Search the material below for the word "hybrid". Copy every line where it is found.

▸ Extracted material:
_____

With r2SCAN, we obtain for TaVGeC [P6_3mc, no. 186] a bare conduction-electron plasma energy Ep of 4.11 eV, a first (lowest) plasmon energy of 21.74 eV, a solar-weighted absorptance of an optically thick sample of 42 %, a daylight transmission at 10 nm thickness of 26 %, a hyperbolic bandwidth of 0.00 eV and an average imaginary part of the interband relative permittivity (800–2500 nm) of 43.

_____

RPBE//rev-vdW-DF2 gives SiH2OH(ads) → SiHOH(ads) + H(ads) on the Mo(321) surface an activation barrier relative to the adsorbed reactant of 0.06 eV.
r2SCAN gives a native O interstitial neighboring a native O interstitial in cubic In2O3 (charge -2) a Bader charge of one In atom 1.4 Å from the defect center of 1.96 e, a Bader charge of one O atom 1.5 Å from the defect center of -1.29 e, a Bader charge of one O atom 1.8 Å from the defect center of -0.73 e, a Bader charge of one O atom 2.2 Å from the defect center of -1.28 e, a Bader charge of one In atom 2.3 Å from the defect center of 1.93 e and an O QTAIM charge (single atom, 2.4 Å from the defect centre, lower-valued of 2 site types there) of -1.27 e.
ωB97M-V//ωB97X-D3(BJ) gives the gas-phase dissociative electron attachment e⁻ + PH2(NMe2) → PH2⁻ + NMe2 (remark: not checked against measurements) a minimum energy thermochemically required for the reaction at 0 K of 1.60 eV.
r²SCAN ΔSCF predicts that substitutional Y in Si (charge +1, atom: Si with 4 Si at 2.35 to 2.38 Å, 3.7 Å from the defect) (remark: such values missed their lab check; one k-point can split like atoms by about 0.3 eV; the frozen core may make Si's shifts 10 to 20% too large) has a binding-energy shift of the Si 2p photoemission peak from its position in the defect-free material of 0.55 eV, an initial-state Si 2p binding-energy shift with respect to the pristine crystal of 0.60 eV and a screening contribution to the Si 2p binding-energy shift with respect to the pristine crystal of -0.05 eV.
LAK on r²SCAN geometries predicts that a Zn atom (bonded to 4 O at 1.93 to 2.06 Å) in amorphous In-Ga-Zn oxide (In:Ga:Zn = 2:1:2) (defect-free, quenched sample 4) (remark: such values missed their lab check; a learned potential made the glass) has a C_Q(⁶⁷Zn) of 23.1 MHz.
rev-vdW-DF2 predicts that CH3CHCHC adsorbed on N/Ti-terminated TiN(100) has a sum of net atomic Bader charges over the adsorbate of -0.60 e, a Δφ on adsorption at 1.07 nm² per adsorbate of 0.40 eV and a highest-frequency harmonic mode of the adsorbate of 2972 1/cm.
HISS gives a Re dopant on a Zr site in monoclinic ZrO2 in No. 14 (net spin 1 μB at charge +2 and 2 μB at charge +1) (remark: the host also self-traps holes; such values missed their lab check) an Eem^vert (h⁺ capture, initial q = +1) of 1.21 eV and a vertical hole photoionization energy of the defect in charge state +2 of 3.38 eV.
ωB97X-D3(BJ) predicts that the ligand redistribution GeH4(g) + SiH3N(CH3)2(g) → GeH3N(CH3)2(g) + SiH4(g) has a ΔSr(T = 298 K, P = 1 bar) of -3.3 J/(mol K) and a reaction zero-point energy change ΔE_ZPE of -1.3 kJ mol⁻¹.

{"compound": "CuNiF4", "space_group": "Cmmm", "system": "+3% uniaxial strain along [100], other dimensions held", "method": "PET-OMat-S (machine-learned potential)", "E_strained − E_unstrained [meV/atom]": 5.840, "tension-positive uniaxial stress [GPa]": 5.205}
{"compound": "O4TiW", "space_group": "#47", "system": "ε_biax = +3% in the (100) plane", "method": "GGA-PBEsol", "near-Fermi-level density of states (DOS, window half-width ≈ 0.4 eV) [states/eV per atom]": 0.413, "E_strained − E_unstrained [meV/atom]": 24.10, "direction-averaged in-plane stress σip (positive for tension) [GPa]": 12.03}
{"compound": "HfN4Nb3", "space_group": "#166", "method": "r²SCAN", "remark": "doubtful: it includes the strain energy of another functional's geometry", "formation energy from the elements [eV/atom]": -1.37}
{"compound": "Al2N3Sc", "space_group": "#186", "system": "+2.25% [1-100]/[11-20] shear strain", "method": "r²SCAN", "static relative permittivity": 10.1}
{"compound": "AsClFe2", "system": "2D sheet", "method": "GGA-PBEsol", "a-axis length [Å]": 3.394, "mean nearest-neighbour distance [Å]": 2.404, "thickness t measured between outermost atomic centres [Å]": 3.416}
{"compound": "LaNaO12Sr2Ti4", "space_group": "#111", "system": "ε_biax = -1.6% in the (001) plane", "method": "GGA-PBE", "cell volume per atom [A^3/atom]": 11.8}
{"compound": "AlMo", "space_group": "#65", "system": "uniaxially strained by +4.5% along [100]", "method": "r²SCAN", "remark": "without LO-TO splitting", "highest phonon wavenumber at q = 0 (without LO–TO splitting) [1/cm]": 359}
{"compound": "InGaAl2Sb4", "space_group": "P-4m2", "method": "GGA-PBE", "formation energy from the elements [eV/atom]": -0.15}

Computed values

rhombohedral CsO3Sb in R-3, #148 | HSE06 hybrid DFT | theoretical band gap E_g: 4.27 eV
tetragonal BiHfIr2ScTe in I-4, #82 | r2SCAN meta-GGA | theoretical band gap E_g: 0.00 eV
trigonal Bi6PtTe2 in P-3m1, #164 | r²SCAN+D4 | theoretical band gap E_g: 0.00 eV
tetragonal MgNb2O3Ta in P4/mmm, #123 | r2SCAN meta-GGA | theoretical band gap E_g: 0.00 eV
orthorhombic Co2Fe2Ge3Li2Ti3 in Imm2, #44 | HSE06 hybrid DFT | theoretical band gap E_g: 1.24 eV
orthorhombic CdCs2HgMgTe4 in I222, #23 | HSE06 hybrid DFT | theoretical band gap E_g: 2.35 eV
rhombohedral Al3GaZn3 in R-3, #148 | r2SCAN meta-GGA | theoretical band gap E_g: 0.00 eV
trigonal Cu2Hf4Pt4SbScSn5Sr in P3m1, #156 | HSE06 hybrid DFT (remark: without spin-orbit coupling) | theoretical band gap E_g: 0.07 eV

_____

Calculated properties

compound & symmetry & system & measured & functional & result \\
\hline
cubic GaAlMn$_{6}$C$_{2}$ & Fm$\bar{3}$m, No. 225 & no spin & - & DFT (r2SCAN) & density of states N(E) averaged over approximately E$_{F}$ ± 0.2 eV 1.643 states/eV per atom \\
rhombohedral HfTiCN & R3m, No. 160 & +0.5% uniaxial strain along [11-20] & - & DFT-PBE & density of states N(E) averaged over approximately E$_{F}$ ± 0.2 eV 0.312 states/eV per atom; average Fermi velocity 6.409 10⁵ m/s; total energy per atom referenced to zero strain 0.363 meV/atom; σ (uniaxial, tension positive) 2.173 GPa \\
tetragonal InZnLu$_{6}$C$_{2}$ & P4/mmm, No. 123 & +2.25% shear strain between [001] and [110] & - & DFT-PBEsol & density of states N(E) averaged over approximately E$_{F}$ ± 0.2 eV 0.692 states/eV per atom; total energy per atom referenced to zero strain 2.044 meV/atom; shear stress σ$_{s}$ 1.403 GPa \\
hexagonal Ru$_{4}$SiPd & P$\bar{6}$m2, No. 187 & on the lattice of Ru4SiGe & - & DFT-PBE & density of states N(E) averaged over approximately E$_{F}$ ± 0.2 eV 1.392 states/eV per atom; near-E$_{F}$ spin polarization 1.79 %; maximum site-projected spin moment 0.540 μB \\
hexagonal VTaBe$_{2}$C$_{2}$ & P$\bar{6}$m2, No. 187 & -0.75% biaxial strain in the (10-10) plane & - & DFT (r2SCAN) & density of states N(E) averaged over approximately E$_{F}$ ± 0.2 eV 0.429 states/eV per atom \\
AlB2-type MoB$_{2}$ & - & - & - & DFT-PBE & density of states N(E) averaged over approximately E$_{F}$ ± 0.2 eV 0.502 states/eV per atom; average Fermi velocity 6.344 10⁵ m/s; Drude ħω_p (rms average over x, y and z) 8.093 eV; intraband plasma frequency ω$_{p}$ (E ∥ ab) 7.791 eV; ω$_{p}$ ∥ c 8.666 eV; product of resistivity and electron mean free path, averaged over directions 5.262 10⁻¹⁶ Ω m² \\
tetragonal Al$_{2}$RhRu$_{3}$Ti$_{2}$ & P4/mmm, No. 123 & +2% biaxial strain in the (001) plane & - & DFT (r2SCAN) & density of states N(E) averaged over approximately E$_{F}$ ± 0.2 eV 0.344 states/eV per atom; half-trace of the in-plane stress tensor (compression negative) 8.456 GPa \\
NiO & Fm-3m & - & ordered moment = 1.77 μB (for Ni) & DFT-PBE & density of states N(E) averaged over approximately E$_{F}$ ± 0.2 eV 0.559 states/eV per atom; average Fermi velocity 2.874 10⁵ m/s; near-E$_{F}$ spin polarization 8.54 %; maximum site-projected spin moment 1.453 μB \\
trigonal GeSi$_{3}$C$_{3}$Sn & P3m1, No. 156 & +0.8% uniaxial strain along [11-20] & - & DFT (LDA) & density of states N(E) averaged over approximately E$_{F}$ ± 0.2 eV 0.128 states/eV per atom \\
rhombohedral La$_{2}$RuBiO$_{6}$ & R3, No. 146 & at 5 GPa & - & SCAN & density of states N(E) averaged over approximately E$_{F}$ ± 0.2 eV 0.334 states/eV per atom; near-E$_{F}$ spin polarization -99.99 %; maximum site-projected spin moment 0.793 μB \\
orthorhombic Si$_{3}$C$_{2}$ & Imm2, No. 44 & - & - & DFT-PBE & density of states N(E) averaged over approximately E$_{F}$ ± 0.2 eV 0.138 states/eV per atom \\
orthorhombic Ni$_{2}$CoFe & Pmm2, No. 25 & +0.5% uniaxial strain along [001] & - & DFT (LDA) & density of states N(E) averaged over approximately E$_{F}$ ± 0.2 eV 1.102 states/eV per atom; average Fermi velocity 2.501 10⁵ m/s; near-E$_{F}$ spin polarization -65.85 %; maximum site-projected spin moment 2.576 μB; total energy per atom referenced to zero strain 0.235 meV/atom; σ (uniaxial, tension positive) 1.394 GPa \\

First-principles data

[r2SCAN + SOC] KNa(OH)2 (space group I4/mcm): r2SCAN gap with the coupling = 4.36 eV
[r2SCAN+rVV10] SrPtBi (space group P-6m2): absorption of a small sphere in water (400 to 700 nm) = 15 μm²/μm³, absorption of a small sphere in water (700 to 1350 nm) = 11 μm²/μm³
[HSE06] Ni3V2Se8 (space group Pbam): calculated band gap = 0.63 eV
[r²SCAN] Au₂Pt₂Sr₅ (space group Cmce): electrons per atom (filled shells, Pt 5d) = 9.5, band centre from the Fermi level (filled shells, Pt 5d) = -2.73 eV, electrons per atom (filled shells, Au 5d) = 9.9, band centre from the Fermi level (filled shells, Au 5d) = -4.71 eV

_____

▸ Written solution:
rhombohedral CsO3Sb in R-3, #148 | HSE06 hybrid DFT | theoretical band gap E_g: 4.27 eV
orthorhombic Co2Fe2Ge3Li2Ti3 in Imm2, #44 | HSE06 hybrid DFT | theoretical band gap E_g: 1.24 eV
orthorhombic CdCs2HgMgTe4 in I222, #23 | HSE06 hybrid DFT | theoretical band gap E_g: 2.35 eV
trigonal Cu2Hf4Pt4SbScSn5Sr in P3m1, #156 | HSE06 hybrid DFT (remark: without spin-orbit coupling) | theoretical band gap E_g: 0.07 eV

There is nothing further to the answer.